• [Instructions to follow]:
Repeat exactly what appears from the opening line of the listing to the line with "At the ML-r2SCAN meta-GGA level, AgNi2ScSe4", inclusive.

• [Supplied information]:
● ● ● ● ● ● ●

At the ML-r²SCAN shifted to the HSE06 gap level, tetragonal BaCo$_{2}$O$_{4}$ [I4$_{1}$/a] shows a real part of the complex refractive index at 589 nm of 2.52.
According to ML-r²SCAN+rVV10, Pnna GeAsSe(001) on Fm-3m SnTe(110) has a closest atomic contact across the interface of 3.46 angstrom.
According to ML-r²SCAN+rVV10 with HSE06 band edges, a BeS(100) [F$\bar{4}$3m]/LiF(100) [Fm$\bar{3}$m] junction has a conduction-band offset (film minus the substrate) of -2.68 eV.
At the ML-r²SCAN+SOC level, BaMg2(NO4)2 [R-3] shows a r²SCAN bandgap including SOC of 4.57 eV.
According to ML-HSE06 hybrid DFT, PuMoO5 [Pcca] has an optical birefringence of 0.185.
At the ML-r2SCAN meta-GGA level, AgNi2ScSe4 [I-42m] shows a real part of the dielectric constant at a wavelength of 633 nm of 2.5.
At the ML-r2SCAN meta-GGA level, tetragonal Ti$_{3}$ZrC$_{4}$ [I4/mmm] shows a stiffness coefficient c$_{66}$ of 185.4 GPa.
At the ML-r2SCAN meta-GGA level, tetragonal Nb$_{2}$AlSb$_{3}$ [P$\bar{4}$m2] shows a mean atomic volume of 20.5 Å³ per atom.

Values estimated by a neural network for real and hypothetical materials (not first-principles results)

SnPd₂Ag₂ [#139]
functional: ML-r²SCAN
imaginary part of the interband dielectric function at 1.5 eV: 11.4

PdLaRh₂In₄ [#1]
functional: ML-r²SCAN
imaginary part of the interband dielectric function at 1.5 eV: 20.4

Er2Al3P2 [C2/m]
functional: ML-r²SCAN
imaginary part of the interband dielectric function at 1.5 eV: 23.9

Sc₄ZrCo₅ [#123]
functional: ML-r²SCAN
imaginary part of the interband dielectric function at 1.5 eV: 14.2

Ga₅Ag₂Ge [#55]
functional: ML-r²SCAN
imaginary part of the interband dielectric function at 1.5 eV: 44.3

Y₄AsNSe₂ [#10]
functional: ML-r²SCAN
imaginary part of the interband dielectric function at 1.5 eV: 5.40

Ba6ZrNi3Pd6 [I-4m2]
functional: ML-r²SCAN
imaginary part of the interband dielectric function at 1.5 eV: 18.5

NiAsP [P21/c]
functional: ML-r²SCAN
imaginary part of the interband dielectric function at 1.5 eV: 25.0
Estimates from a network trained on simulations for real and hypothetical materials.

Ru2AlTe in P4/mmm, No. 123 by ML-r2SCAN => R at λ = 550 nm 50.6 %
CaRh3Fe2 in P6/mmm by ML-r2SCAN => R at λ = 550 nm 63.7 %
## TaAl3 deposited on InAs(100)
ML-r2SCAN with HSE06 band edges results
remark: this method failed a lab check
electron barrier: -0.5 eV

## IrGe deposited on AlGaSb2(001)
ML-r2SCAN with HSE06 band edges results
remark: this method failed a lab check
electron barrier: 0.5 eV

## Y5Ge3 deposited on 4H-SiC(000-1)
ML-r2SCAN with HSE06 band edges results
remark: this method failed a lab check
electron barrier: 2.0 eV

## ErSb deposited on GaN(10-10)
ML-r2SCAN with HSE06 band edges results
remark: this method failed a lab check; 4f levels left out
electron barrier: 0.8 eV

## Nb3In deposited on AlN(000-1)
ML-r2SCAN with HSE06 band edges results
remark: this method failed a lab check
electron barrier: 1.9 eV

## VIr deposited on diamond(110)
ML-r2SCAN with HSE06 band edges results
remark: this method failed a lab check
electron barrier: 4.2 eV

## Ti3Pt5 on BP(001)
ML-r2SCAN with HSE06 band edges results
remark: this method failed a lab check
electron barrier: 1.2 eV

## ScNiGa2 deposited on N-terminated diamond(110)
ML-r2SCAN with HSE06 band edges results
remark: this method failed a lab check
electron barrier: 2.5 eV

## Sc3RuC4 deposited on GaP(100)
ML-r2SCAN with HSE06 band edges results
remark: this method failed a lab check
electron barrier: 0.9 eV

## MoSi2 deposited on H-terminated diamond(100)
ML-r2SCAN with HSE06 band edges results
remark: this method failed a lab check
electron barrier: 4.9 eV

## MoRh3 deposited on H-terminated diamond(110)
ML-r2SCAN with HSE06 band edges results
remark: this method failed a lab check
electron barrier: 4.8 eV

## YSb deposited on Ge(100)
ML-r2SCAN with HSE06 band edges results
remark: this method failed a lab check
electron barrier: 0.3 eV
Formula & Symmetry & Method & Polaron effective mass mp* (holes) [mₑ] \\
\hline
Ba2YTaO6 & I4/m, No. 87 & ML-r²SCAN & 8.5 \\
Li9NTe3 & Pm-3m, No. 221 & ML-r²SCAN & 1.50 \\
Sc2VTe4 & C2/m & ML-r²SCAN & 0.78 \\
SrBi2O4 & R-3m, No. 166 & ML-r2SCAN+rVV10 and r2SCAN & 5.5 \\
Mg4CoNbO8 & Cmmm, No. 65 & ML-r2SCAN+U & 8.7 \\
Al3Ga3Bi2N8 & P-1 & ML-r²SCAN & 2.12 \\
BaCuNpSe3 & P2_1/m, No. 11 & ML-r2SCAN+rVV10 and r2SCAN & 1.79 \\
CaBe3In4Te4P4 & Cc, No. 9 & ML-r2SCAN+rVV10 and r2SCAN & 0.47 \\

# Estimates from a network trained on simulations (not first-principles results)

ML-HSE06 + spin-orbit coupling run on interface of GaAsSb (Sb content 62.5%) with InAlAs (In content 50%) on a (001) In0.625Al0.375As substrate (remark: this method failed a lab check) finished: valence band offset (first layer relative to the second layer) = 0.74 eV
ML-DFT (PBEsol) run on PtIr2O6 (P42/mnm) finished: predicted bandgap = 0.00 eV
ML-r²SCAN with HSE06 band edges run on HfPt3/O-terminated diamond(111) (remark: this method failed a lab check) finished: n-SBH = 3.82 eV
ML-HSE06 hybrid DFT run on Cd7Li8BaBr21F3 (P-1, no. 2) finished: predicted bandgap = 4.02 eV
an ML model of a dielectric-dependent hybrid + spin-orbit coupling run on PbHfO3/LaGa0.75Sc0.25O3 on SrSnO3(001) (remark: this method failed a lab check) finished: valence band offset (first layer relative to the second layer) = 0.86 eV
ML-r2SCAN meta-GGA run on NbTa7Si4 (Fddd, no. 70) (remark: without LO-TO splitting) finished: highest-frequency Γ mode without LO–TO splitting = 446 cm-1
ML-r²SCAN+rVV10 run on Cu3Au(111) in contact with ZnF2(100) (remark: this method failed a lab check) finished: work of separation W_sep = 0.55 J m-2
ML-r2SCAN meta-GGA run on AuCa2N (R3m, no. 160) finished: electronic dielectric constant = 11.7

Values estimated by a neural network for known or invented materials.

formula & space group & case & method & remark & result \\
\hline
Se₇₆Ge₁₅Sb₅In₄ glass & - & - & ML-r2SCAN & a learned potential made the glass & static dielectric constant 10.6 \\
Ti₁₅MnB₁₅H & R3̄m & - & ML-r2SCAN & - & estimated band gap 0.00 eV \\
Sc3FeC4 on H-terminated diamond(110) & - & - & ML-r2SCAN with HSE06 band edges & this method failed a lab check & electron barrier 4.78 eV \\
In0.25Ga0.75As0.75Sb0.25/InAs0.125P0.875 on InP(001) & - & - & ML-HSE06+SOC & this method failed a lab check & hole barrier from the first layer into the second 0.61 eV \\
SiO₂-CaO-HfO₂-Na₂O glass (14.7 mol% CaO, 12.6 mol% HfO₂ and 4.7 mol% Na₂O, balance SiO₂) & - & - & ML-r2SCAN with HSE06's shift & a learned potential made the glass; this method failed a lab check & estimated Tauc gap 6.43 eV \\
amorphous Si94Sr6 oxynitride with 27% N & - & - & ML-HSE06 & a learned potential made the glass & estimated gap with tail states 4.54 eV \\
tetragonal ZnF₂(100) grown on α-Mg₃Sb₂(0001) & - & - & ML-r2SCAN+rVV10 with HSE06 band edges & - & valence offset (film less substrate) -5.34 eV \\
SiO₂-GeO₂-WO₃ glass (25 mol% GeO₂ and 19 mol% WO₃, balance SiO₂) & - & - & ML-r2SCAN & a learned potential made the glass & static dielectric constant 5.07 \\
P63/mmc Co(0001) on I41/a BaWO4(101) & - & - & ML-r2SCAN+rVV10 & this method failed a lab check & work of separation 0.53 J/m² \\
Sr₈PdN₄ & R3̄m & (0001) surface & ML-RPBE & - & adsorption energy of OH by RPBE -2.01 eV \\
SiO₂-WO₃ glass (32 mol% WO₃, balance SiO₂) & - & - & ML-r2SCAN & a learned potential made the glass & static dielectric constant 5.43 \\
Ru₃Pd in contact with a-ZrO₂ & - & - & ML-r2SCAN & a learned potential made the glass; this method failed a lab check & effective work function 4.53 eV \\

● ● ● ● ● ● ●

• [Written answer]:
At the ML-r²SCAN shifted to the HSE06 gap level, tetragonal BaCo$_{2}$O$_{4}$ [I4$_{1}$/a] shows a real part of the complex refractive index at 589 nm of 2.52.
According to ML-r²SCAN+rVV10, Pnna GeAsSe(001) on Fm-3m SnTe(110) has a closest atomic contact across the interface of 3.46 angstrom.
According to ML-r²SCAN+rVV10 with HSE06 band edges, a BeS(100) [F$\bar{4}$3m]/LiF(100) [Fm$\bar{3}$m] junction has a conduction-band offset (film minus the substrate) of -2.68 eV.
At the ML-r²SCAN+SOC level, BaMg2(NO4)2 [R-3] shows a r²SCAN bandgap including SOC of 4.57 eV.
According to ML-HSE06 hybrid DFT, PuMoO5 [Pcca] has an optical birefringence of 0.185.
At the ML-r2SCAN meta-GGA level, AgNi2ScSe4 [I-42m] shows a real part of the dielectric constant at a wavelength of 633 nm of 2.5.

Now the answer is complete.